**Work request**
When a line in the data below includes "Immm", count it; then give only the total.

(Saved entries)
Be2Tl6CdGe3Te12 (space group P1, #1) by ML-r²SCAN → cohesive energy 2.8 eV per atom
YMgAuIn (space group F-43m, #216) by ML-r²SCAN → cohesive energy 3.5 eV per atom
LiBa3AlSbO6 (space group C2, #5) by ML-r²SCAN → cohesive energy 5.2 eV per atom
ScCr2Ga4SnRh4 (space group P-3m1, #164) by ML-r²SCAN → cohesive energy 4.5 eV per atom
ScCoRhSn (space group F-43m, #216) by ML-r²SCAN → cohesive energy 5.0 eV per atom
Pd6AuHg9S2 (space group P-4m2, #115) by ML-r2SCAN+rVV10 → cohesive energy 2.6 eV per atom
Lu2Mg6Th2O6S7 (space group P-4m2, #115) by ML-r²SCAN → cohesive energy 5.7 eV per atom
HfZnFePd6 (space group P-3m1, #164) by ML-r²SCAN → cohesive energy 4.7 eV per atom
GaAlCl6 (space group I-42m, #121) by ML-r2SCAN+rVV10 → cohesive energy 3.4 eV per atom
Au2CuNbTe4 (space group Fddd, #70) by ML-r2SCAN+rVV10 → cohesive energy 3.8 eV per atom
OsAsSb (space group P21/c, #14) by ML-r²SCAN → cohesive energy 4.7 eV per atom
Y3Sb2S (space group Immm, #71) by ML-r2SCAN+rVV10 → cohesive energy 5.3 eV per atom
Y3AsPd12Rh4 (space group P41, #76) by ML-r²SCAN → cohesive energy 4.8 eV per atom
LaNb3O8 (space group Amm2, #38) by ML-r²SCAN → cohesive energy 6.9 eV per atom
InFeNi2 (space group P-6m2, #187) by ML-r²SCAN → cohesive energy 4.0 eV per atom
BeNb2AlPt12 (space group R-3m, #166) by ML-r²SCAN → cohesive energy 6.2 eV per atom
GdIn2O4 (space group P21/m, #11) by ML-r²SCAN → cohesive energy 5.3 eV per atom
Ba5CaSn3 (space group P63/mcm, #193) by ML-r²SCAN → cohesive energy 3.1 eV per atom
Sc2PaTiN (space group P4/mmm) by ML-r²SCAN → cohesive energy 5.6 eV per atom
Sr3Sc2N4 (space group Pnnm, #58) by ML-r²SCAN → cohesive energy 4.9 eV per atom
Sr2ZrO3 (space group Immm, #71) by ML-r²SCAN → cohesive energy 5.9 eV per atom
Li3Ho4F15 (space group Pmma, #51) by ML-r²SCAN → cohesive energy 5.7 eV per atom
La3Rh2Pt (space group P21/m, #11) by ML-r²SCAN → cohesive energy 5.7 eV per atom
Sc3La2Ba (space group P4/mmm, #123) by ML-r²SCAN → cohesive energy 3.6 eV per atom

**Answer section**
2